Each entry should be written out once more, exactly as given below.
──────── Dataset
A fitted model's guesses for possibly hypothetical materials.

CsAu2Sn2 [P21/m], (013) surface by ML-r2SCAN+rVV10 -> work function 3.33 eV
amorphous Si45Ta38Sc17 oxide by ML-r2SCAN (remark: a learned potential made the glass) -> formation energy -3.04 eV/atom
amorphous Se39Al35Mg26 oxide by ML-r2SCAN (remark: a learned potential made the glass) -> formation energy -2.42 eV/atom
RuTe₂(111)/Pt₃Si(111̄) stack by ML-r2SCAN+rVV10 (remark: this method failed a lab check) -> work of separation 2.27 J/m²
In [Fm-3m], dilute Si solute by ML-r2SCAN -> heat of solution from its element 1.23 eV
Rb₆MnTe₄ [P6₃mc], T = 300 K by ML-r2SCAN+rVV10 -> isotopically pure lattice thermal conductivity 0.54 W/(m K)
CsRbAuH₃ [P6₃/mmc], temperature: 300 by ML-r2SCAN -> mean lattice thermal conductivity with one isotope of each element at 300 K by the Boltzmann equation in r2SCAN 0.84 W/(m K)
K₄Be₂AlH₁₆N₁₇ [P2₁/c] by ML-r2SCAN -> hole mass 10.8 m_e
V₂IrPbAu₂O₁₂ [P4/nmm], (100) surface by ML-r2SCAN -> work function 6.53 eV
ClFe₄Al [F4̄3m] by ML-r2SCAN -> shear modulus 39.6 GPa
Al₇Zn₄ [P6̄m2], (0001) surface by ML-r2SCAN -> surface energy 0.78 J/m2
Hf₃Se₂ (2L) by ML-r2SCAN+rVV10 (remark: this method failed a lab check) -> work of separation 0.502 J/m²
TaSbO5 [Cc], (010) surface by ML-r2SCAN -> ionization energy 7.52 eV
Y₂AlCrO₆ [P1] by ML-r2SCAN+U -> mean electron mass 3.2 m_e
amorphous Sr-doped SiO₂ (22 cation % Sr) by ML-HSE06 (remark: a learned potential made the glass) -> estimated gap with tail states 5.42 eV
Y0.5Bi0.5ScO3/Sr0.5Ca0.5Zr0.5Ti0.5O3 on SrTiO3(001) by an ML model of a dielectric-dependent hybrid with spin–orbit coupling (remark: this method failed a lab check) -> hole barrier from the first layer into the second 1.33 eV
────────────────
> _The answer_:
A fitted model's guesses for possibly hypothetical materials.

CsAu2Sn2 [P21/m], (013) surface by ML-r2SCAN+rVV10 -> work function 3.33 eV
amorphous Si45Ta38Sc17 oxide by ML-r2SCAN (remark: a learned potential made the glass) -> formation energy -3.04 eV/atom
amorphous Se39Al35Mg26 oxide by ML-r2SCAN (remark: a learned potential made the glass) -> formation energy -2.42 eV/atom
RuTe₂(111)/Pt₃Si(111̄) stack by ML-r2SCAN+rVV10 (remark: this method failed a lab check) -> work of separation 2.27 J/m²
In [Fm-3m], dilute Si solute by ML-r2SCAN -> heat of solution from its element 1.23 eV
Rb₆MnTe₄ [P6₃mc], T = 300 K by ML-r2SCAN+rVV10 -> isotopically pure lattice thermal conductivity 0.54 W/(m K)
CsRbAuH₃ [P6₃/mmc], temperature: 300 by ML-r2SCAN -> mean lattice thermal conductivity with one isotope of each element at 300 K by the Boltzmann equation in r2SCAN 0.84 W/(m K)
K₄Be₂AlH₁₆N₁₇ [P2₁/c] by ML-r2SCAN -> hole mass 10.8 m_e
V₂IrPbAu₂O₁₂ [P4/nmm], (100) surface by ML-r2SCAN -> work function 6.53 eV
ClFe₄Al [F4̄3m] by ML-r2SCAN -> shear modulus 39.6 GPa
Al₇Zn₄ [P6̄m2], (0001) surface by ML-r2SCAN -> surface energy 0.78 J/m2
Hf₃Se₂ (2L) by ML-r2SCAN+rVV10 (remark: this method failed a lab check) -> work of separation 0.502 J/m²
TaSbO5 [Cc], (010) surface by ML-r2SCAN -> ionization energy 7.52 eV
Y₂AlCrO₆ [P1] by ML-r2SCAN+U -> mean electron mass 3.2 m_e
amorphous Sr-doped SiO₂ (22 cation % Sr) by ML-HSE06 (remark: a learned potential made the glass) -> estimated gap with tail states 5.42 eV
Y0.5Bi0.5ScO3/Sr0.5Ca0.5Zr0.5Ti0.5O3 on SrTiO3(001) by an ML model of a dielectric-dependent hybrid with spin–orbit coupling (remark: this method failed a lab check) -> hole barrier from the first layer into the second 1.33 eV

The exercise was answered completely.